> ASSIGNMENT: Look at each line of the records and count those with "amorphous" in them. Please answer with the count alone.

------

Approximate values from a learned model.

We ran ML-r2SCAN with HSE06 band edges on nitrogen at the phosphorus position in SnCu4P10 (space group R3m, No. 160) (optimal growth conditions for forming the defect) (remark: further charges may be stable) and found that its defect formation energy of the 0 charge state for EF at the valence band edge is 1.63 eV.
We ran ML-r2SCAN with HSE06 band edges on zirconium at the yttrium position in Y2C3O9 (space group I213, No. 199) (optimal growth conditions for forming the defect) (remark: further charges may be stable) and found that its defect formation energy of the 0 charge state for EF at the valence band edge is 2.15 eV.
When N on S's site in RuS2 (space group Pa-3) (in the growth that favours it most) is calculated with ML-r2SCAN with HSE06 band edges (remark: further charges may be stable), the defect formation energy of the 0 charge state for EF at the valence band edge is 3.24 eV.
When Al on Mg's site in Ba2MgAs2 (space group Cmc21) (in the growth that favours it most) is calculated with ML-r2SCAN+rVV10 with HSE06 band edges (remark: further charges may be stable), the defect formation energy of the 0 charge state for EF at the valence band edge is 0.98 eV.
When fluorine at the oxygen position in CaLi2GeO4 (space group I-42m, No. 121) (optimal growth conditions for forming the defect) is calculated with ML-r2SCAN with HSE06 band edges (remark: further charges may be stable), the defect formation energy of the 0 charge state for EF at the valence band edge is 2.46 eV.
When Hf on Li's site in LiGaS2O8 (space group P2/c) (in the growth that favours it most) is calculated with ML-r2SCAN with HSE06 band edges (remark: further charges may be stable), the defect formation energy of the 0 charge state for EF at the valence band edge is 5.98 eV.
We ran ML-r2SCAN with HSE06 band edges on hydrogen in an interstitial position in cubic Y3KF10 (optimal growth conditions for forming the defect) (remark: further charges may be stable) and found that its defect formation energy of the 0 charge state for EF at the valence band edge is 3.06 eV.
We ran ML-r2SCAN with HSE06 band edges on hydrogen in an interstitial position in Mg2CaP2 (space group P-3m1, No. 164) (optimal growth conditions for forming the defect) (remark: further charges may be stable) and found that its defect formation energy of the 0 charge state for EF at the valence band edge is 2.17 eV.
We ran ML-r2SCAN+rVV10 with HSE06 band edges on the cadmium vacancy in ordered Zn0.5Cd0.5Te (space group P-4m2, No. 115) (optimal growth conditions for forming the defect) (remark: further charges may be stable) and found that its defect formation energy of the 0 charge state for EF at the valence band edge is 1.83 eV.
When nitrogen at the oxygen position in In2La2BaO7 (space group P42/mnm, No. 136) (optimal growth conditions for forming the defect) is calculated with ML-r2SCAN with HSE06 band edges (remark: further charges may be stable), the defect formation energy of the 0 charge state for EF at the valence band edge is 2.90 eV.
When a beryllium antisite on the cadmium site in BeCdSe2 (space group Cm, No. 8) (optimal growth conditions for forming the defect) is calculated with ML-r2SCAN+rVV10 with HSE06 band edges (remark: further charges may be stable), the defect formation energy of the 0 charge state for EF at the valence band edge is 0.14 eV.
We ran ML-r2SCAN+rVV10 with HSE06 band edges on the strontium vacancy in UPb2SrS6 (space group R3, No. 146) (optimal growth conditions for forming the defect) (remark: further charges may be stable) and found that its defect formation energy of the 0 charge state for EF at the valence band edge is 1.78 eV.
monoclinic Ba₂CdSn₃Te₂F₈ (space group #8) | ML-HSE | estimated minimum direct band gap 2.06 eV
Ti4Co4Si7 (space group I4/mmm) | ML-r²SCAN | 12 component of the elastic stiffness tensor in Voigt notation 115 GPa
triclinic C₁₉H₁₈Al₂ (space group #2) | ML-r2SCAN+SOC | bandgap (r2SCAN, SOC included) 3.11 eV
CaYMnCu5 (space group P4/mmm) | ML-r²SCAN | 33 component of the elastic stiffness tensor in Voigt notation 115 GPa
orthorhombic H₁₂C₁₅S₈N₄ (space group #24) | ML-r2SCAN+SOC | conduction-band spin-splitting constant α 0.0522 eV Å
monoclinic Sr₂Mg₂Al₃GaO₁₀ (space group #14) | ML-r2SCAN shifted to the HSE06 gap | index of refraction n for 589 nm light 1.70
rhombohedral TbYCo₃RuC₂ (space group #166) | ML-r²SCAN | P-wave velocity VP 5.53 km s⁻¹
glassy Si₀.₆₅Y₀.₂₂Al₀.₁₃O₀.₆₆₁N₀.₇₇₆ | ML-r2SCAN+rVV10 (remark: a learned potential made the glass) | cation coordination number (mean) 4.56
triclinic Ca₃Zn₂Cu₂As₄ (space group #2) | ML-r2SCANh | D_calc 5.07 g/cm^3
orthorhombic SrHfO₃ (010) deposited on B1 LuN (100) | ML-r2SCAN+rVV10 with HSE06 band edges | conduction band offset ΔEc (positive if lower in the substrate) 1.98 eV
Cu2CoTiO5 (space group C2/m) | ML-r2SCAN+U shifted to the HSE06 gap | Abbe coefficient 9.6
Mn2Zn6SiPtAu2 (space group Pmmm) | ML-r²SCAN | imaginary dielectric function ε2 (interband only) at 2 eV 20.9
orthorhombic GeZnMoO₄ (space group #74) | ML-r2SCAN+U | normalized volume derivative of the magnetic moment, (V/M)(dM/dV) 0.33
Ag2ScAlTe4 (space group I-4) | ML-r2SCAN+rVV10 | Debye temp. 143 K
Rb4CdV5O15Cl (space group P4) | ML-r²SCAN | effective mass of holes in the a–b plane 7.4 mₑ
hexagonal Na₈VP₄ (space group #174) | ML-r²SCAN | density of states at the Fermi level with spin-orbit coupling 0.162 per eV per atom
monoclinic Zr₃₂Ni₈Pd₃Pt₂₁ (space group #12) | ML-r²SCAN | modulus of hydrostatic compression 165 GPa
orthorhombic SrMoP₂O₈ (space group #24) | ML-r2SCAN+U shifted to the HSE06 gap | refractive index n (λ → ∞) 1.82
BaAuZnSn (space group F-43m) | ML-r²SCAN | average interband contribution to Im(ε) in the 800–2500 nm range 31.7
trigonal Co₇Ni₂ (space group #162) | ML-r²SCAN | spin polarisation at the Fermi level -70 %
tetragonal TiPd₁₂Ge₃ (space group #123) | ML-r²SCAN | smallest principal plasma frequency 1.82 eV
monoclinic RbInGeSbTe₄Se₂ (space group #13) | ML-r2SCAN+rVV10 | estimated Eg^dir (with SOC) 0.70 eV
monoclinic Ca₄MoO₆ (space group #15) | ML-r2SCAN+U and HSE06 | band strength A of the most intense IR absorption 1294 km/mol
cubic Zn₂RhAu (space group #225) | ML-r²SCAN | 11 component of the elastic stiffness tensor in Voigt notation 172 GPa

formula & theory & valence offset (film less substrate) [eV] \\
\hline
P(010) [Cmce]/ZnS(0001)A [P63mc] [4H polytype] interface & ML-r2SCAN+rVV10 with HSE06 band edges & 2.4 \\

Task: estimate the ML-r²SCAN+rVV10, without spin-orbit coupling, over all directions result for SrMgSbCl in R-3m.
Answer: electron effective mass 0.40 mₑ

Q: What does ML-r²SCAN+rVV10 give for TiP2O6F2 in P-3m1?
A: The electron effective mass is 1.62 mₑ.

Q: What does ML-r²SCAN+rVV10 give for RbDy2Li3Te5 in Cmcm?
A: The electron effective mass is 0.56 mₑ.

Q: What does ML-r²SCAN+rVV10 give for Rb4CeTl8Br5Cl11 in I4mm?
A: The electron effective mass is 38 mₑ.

Q: What does ML-DFT (r2SCAN) give for Hf7TiO16 in P-42m?
A: The electron effective mass is 7.7 mₑ.

Task: estimate the ML-DFT (r2SCAN) result for Ba3La8AuF32 in Cm.
Answer: electron effective mass 19.8 mₑ

Q: What does ML-DFT (r2SCAN) give for K12Y2HfBe16O27 in P3?
A: The electron effective mass is 0.62 mₑ.

Q: What does ML-r²SCAN+U give for Co2OF3 in Cmcm?
A: The electron effective mass is 7.9 mₑ.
## non-crystalline SiO2-Bi2O3-GeO2 (molar ratio 62.5:13.6:23.9)
ML-r2SCAN+rVV10 results
remark: a learned potential made the glass
dens.: 4.2 g/cm³

## non-crystalline SnO2-Al2O3-ZnO-Ga2O3 (molar ratio 87.4:3.7:7.4:1.6)
ML-r2SCAN+rVV10 results
remark: a learned potential made the glass
dens.: 6.3 g/cm³

## amorphous Co74B15Ta5W6
ML-DFT (r2SCAN) results
remark: a learned potential made the glass
dens.: 10.2 g/cm³

## non-crystalline HfO2-BaO-TiO2 (molar ratio 52:41:7)
ML-r2SCAN+rVV10 results
remark: a learned potential made the glass
dens.: 7.0 g/cm³

## non-crystalline Si0.96Zr0.04O0.43N1.05
ML-r2SCAN+rVV10 results
remark: a learned potential made the glass
dens.: 3.0 g/cm³

## non-crystalline TiO2-BaO (molar ratio 73:27)
ML-r2SCAN+rVV10 results
remark: a learned potential made the glass
dens.: 4.4 g/cm³

## amorphous Zr47Sc13Se40
ML-r2SCAN+rVV10 results
remark: a learned potential made the glass
dens.: 5.8 g/cm³

## non-crystalline P0.46Sr0.3B0.24O1.68N0.09
ML-r2SCAN+rVV10 results
remark: a learned potential made the glass
dens.: 3.2 g/cm³

## non-crystalline SiO2-ZrO2-Al2O3-La2O3 (molar ratio 71.7:19.6:5.4:3.3)
ML-r2SCAN+rVV10 results
remark: a learned potential made the glass
dens.: 3.1 g/cm³

## non-crystalline HfO2-ZrO2-Y2O3-TiO2 (molar ratio 41.1:41.1:8.1:9.7)
ML-r2SCAN+rVV10 results
remark: a learned potential made the glass
dens.: 6.9 g/cm³

## non-crystalline SiO2-Na2O-B2O3 (molar ratio 68.4:19.7:11.8)
ML-r2SCAN+rVV10 results
remark: a learned potential made the glass
dens.: 2.3 g/cm³

## non-crystalline Te79Se12Mo9
ML-r2SCAN+rVV10 results
remark: a learned potential made the glass
dens.: 5.6 g/cm³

Output of a DFT surrogate (not simulated directly).

When Ac1 H9 Ho2 O9 (P63/m, #176) (300 K) is calculated with ML-DFT (r2SCAN), the isotopically pure lattice thermal conductivity is 2.7 W/(m K).

When In3 O6 Tl1 (P-1, #2) is calculated with ML-DFT (r2SCAN), the mean lattice thermal conductivity with one isotope of each element at 300 K by the Boltzmann equation in r2SCAN is 6 W/(m K).

When ScYS3 (P21/m) (at 300 K) is calculated with ML-r2SCAN+rVV10, the isotopically pure lattice thermal conductivity is 5 W/(m K).

When Ge2 N3 Na1 (Cmc21, #36) is calculated with ML-DFT (r2SCAN), the mean lattice thermal conductivity with one isotope of each element at 300 K by the Boltzmann equation in r2SCAN is 33 W/(m K).

When Na2 O6 Si1 U1 (P21/m, #11) (300 K) is calculated with ML-DFT (r2SCAN), the isotopically pure lattice thermal conductivity is 1.7 W/(m K).

When lead(II) tellurite (Pnma, #62) is calculated with ML-r2SCAN+rVV10, the mean lattice thermal conductivity with one isotope of each element at 300 K by the Boltzmann equation in r2SCAN is 1.1 W/(m K).

When beryllium orthosilicate (Pnma, #62) (300 K) is calculated with ML-DFT (r2SCAN), the isotopically pure lattice thermal conductivity is 65 W/(m K).

We ran ML-r2SCAN+rVV10 on Ba4 Ca2 Mg2 P6 Zn1 (P-4m2, #115) (300 K) and found that its isotopically pure lattice thermal conductivity is 2.4 W/(m K).

When copper cadmium germanium selenide (I-42m, #121) is calculated with ML-DFT (r2SCAN), the mean lattice thermal conductivity with one isotope of each element at 300 K by the Boltzmann equation in r2SCAN is 4 W/(m K).

When actinium mononitride (P63mc, #186) is calculated with ML-DFT (r2SCAN), the mean lattice thermal conductivity with one isotope of each element at 300 K by the Boltzmann equation in r2SCAN is 26 W/(m K).

When Ba4 Mg2 S9 Y2 (I-42d, #122) (300 K) is calculated with ML-DFT (r2SCAN), the isotopically pure lattice thermal conductivity is 1.3 W/(m K).

When I1 K1 O6 Sn4 (P6/mmm, #191) (300 K) is calculated with ML-r2SCAN+rVV10, the isotopically pure lattice thermal conductivity is 5 W/(m K).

Machine-learning estimates for known or invented materials (not simulated directly).

ML-r²SCAN gives the (110) surface of RuPt8 (I4/mmm) an E_surf of 1.91 J m⁻². ML-r²SCAN+U gives the (100) surface of K7NaNi8P8O32 (C2/c) an E_surf of 0.57 J m⁻². ML-r²SCAN gives the (010) Cs6Sn4Sb3P8Ir11 surface (#8) an E_surf of 0.43 J m⁻². ML-r²SCAN+rVV10 gives the (211) surface of Cs2HgSbI6 (Fm-3m) an E_surf of 0.16 J m⁻².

## Al0.75Ga0.25As0.9375P0.0625–In0.1875Al0.25Ga0.5625P heterointerface (substrate: GaAs(001))
ML-HSE06 + spin-orbit coupling results
remark: this method failed a lab check
electron barrier from the first layer into the second: -0.11 eV

## Sr2Ge(001) (Pnma)/Ba3P2O8(0001) (R-3m) interface
ML-r²SCAN+rVV10 with HSE06 band edges results
valence offset (film less substrate): 5.21 eV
Ba24Sr7ZnO32 in R3m
functional: ML-HSE06 hybrid DFT
reflectance in the transparent region below the gap: 0.097

K₂TiSe₃ in #15
functional: ML-r2SCAN and r2SCAN+rVV10
reflectance in the transparent region below the gap: 0.170

BaAcBO₄ in #19
functional: ML-r2SCAN meta-GGA
reflectance in the transparent region below the gap: 0.098

Nd₃LuSc₄O₁₂ in #6
functional: ML-r2SCAN meta-GGA
reflectance in the transparent region below the gap: 0.129

Sn2(BiF4)F3 in Pnma
functional: ML-r2SCAN and r2SCAN+rVV10
reflectance in the transparent region below the gap: 0.083

Na₂DyF₅ in #62
functional: ML-HSE06 hybrid DFT
reflectance in the transparent region below the gap: 0.0325

AcInTeO₆ in #2
functional: ML-HSE06 hybrid DFT
reflectance in the transparent region below the gap: 0.089

ScTaO₃S in #8
functional: ML-HSE06 hybrid DFT
reflectance in the transparent region below the gap: 0.152

CsSc₆MnP₄O₂₂ in #24
functional: ML-r2SCAN+U and HSE06
reflectance in the transparent region below the gap: 0.083

Ca₂CdN₂ in #139
functional: ML-HSE06 hybrid DFT
reflectance in the transparent region below the gap: 0.176

(NH₄)₂Lu₂La₂P₄O₁₆(OH)₂ in #2
functional: ML-HSE06 hybrid DFT
reflectance in the transparent region below the gap: 0.0633

Ni₃Mo₂O₉ in #62
functional: ML-HSE06 hybrid DFT
reflectance in the transparent region below the gap: 0.111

------

> EXERCISE RESPONSE: 2